- **DIRECTIONS FOR THIS TASK**:
Below are records; copy every line in them that holds the word "ordered".

*** Opening RECORDS ***

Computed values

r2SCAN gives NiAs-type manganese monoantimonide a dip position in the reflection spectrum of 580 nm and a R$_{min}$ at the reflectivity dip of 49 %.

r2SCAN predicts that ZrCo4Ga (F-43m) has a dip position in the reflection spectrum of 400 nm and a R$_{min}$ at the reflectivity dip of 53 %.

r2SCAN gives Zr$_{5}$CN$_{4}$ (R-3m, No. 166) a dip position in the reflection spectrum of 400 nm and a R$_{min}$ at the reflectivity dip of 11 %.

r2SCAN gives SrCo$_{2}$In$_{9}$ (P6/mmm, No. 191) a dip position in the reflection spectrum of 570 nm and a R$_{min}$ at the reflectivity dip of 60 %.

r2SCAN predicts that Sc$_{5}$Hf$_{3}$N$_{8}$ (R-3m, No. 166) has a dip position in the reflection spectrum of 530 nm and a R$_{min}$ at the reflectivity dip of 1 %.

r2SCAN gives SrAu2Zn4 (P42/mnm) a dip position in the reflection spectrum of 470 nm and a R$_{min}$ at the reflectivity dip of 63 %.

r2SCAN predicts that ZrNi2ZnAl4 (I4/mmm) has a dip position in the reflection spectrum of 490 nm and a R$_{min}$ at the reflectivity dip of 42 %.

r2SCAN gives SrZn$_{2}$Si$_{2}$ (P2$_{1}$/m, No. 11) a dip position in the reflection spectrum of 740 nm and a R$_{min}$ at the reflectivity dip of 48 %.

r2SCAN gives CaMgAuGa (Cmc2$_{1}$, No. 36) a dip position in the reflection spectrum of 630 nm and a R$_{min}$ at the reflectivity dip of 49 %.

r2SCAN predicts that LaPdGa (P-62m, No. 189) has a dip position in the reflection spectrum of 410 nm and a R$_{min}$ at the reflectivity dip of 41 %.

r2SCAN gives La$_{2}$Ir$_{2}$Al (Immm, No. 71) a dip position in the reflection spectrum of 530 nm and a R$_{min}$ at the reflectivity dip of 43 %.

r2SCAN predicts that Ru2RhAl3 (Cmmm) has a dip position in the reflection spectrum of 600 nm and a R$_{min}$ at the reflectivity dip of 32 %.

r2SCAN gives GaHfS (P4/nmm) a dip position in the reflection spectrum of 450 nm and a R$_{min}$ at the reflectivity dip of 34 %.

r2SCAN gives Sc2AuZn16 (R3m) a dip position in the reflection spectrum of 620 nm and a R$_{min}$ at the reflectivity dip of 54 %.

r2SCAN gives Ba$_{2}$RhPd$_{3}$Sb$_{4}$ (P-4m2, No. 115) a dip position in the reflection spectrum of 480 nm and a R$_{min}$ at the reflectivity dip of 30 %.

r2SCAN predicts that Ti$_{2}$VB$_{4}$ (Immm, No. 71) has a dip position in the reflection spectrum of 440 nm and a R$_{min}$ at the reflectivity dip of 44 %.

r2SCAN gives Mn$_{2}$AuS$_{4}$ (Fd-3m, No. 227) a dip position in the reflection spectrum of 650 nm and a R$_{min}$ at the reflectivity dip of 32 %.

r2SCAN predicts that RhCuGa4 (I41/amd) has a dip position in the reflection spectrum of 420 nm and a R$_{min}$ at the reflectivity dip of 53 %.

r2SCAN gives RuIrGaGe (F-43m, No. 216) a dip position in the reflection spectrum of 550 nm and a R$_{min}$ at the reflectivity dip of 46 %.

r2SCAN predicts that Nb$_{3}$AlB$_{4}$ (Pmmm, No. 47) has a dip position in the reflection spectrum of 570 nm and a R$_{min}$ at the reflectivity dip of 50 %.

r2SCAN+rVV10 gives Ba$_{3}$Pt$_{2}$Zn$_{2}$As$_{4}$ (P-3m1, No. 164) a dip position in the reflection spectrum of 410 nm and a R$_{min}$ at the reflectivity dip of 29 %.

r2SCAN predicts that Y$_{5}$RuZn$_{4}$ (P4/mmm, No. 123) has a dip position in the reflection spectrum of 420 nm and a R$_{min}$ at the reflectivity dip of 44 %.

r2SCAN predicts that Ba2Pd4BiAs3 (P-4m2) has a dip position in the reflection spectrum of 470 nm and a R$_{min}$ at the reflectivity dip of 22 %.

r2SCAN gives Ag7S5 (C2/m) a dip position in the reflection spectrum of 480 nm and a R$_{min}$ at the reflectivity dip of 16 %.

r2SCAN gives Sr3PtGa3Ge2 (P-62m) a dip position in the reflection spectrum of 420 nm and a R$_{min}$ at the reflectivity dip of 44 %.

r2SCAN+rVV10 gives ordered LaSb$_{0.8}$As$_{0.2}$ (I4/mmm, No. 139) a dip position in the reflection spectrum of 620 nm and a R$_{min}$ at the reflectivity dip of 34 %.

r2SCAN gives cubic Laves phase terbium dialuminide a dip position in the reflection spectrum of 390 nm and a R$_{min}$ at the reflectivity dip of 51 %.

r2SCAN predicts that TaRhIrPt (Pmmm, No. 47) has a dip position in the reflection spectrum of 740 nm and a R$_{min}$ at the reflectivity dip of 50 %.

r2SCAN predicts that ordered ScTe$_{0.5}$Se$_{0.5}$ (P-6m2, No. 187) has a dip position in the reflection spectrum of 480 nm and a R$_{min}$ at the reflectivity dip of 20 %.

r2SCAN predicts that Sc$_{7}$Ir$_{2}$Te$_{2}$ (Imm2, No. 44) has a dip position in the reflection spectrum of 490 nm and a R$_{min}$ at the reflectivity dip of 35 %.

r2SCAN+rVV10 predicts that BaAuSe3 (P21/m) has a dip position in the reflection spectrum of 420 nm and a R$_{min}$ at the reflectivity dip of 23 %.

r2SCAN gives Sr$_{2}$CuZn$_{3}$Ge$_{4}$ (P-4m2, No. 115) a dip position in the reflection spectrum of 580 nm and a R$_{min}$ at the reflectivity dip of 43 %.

*** Closing RECORDS ***

- **WRITTEN REPLY**:
r2SCAN+rVV10 gives ordered LaSb$_{0.8}$As$_{0.2}$ (I4/mmm, No. 139) a dip position in the reflection spectrum of 620 nm and a R$_{min}$ at the reflectivity dip of 34 %.
r2SCAN predicts that ordered ScTe$_{0.5}$Se$_{0.5}$ (P-6m2, No. 187) has a dip position in the reflection spectrum of 480 nm and a R$_{min}$ at the reflectivity dip of 20 %.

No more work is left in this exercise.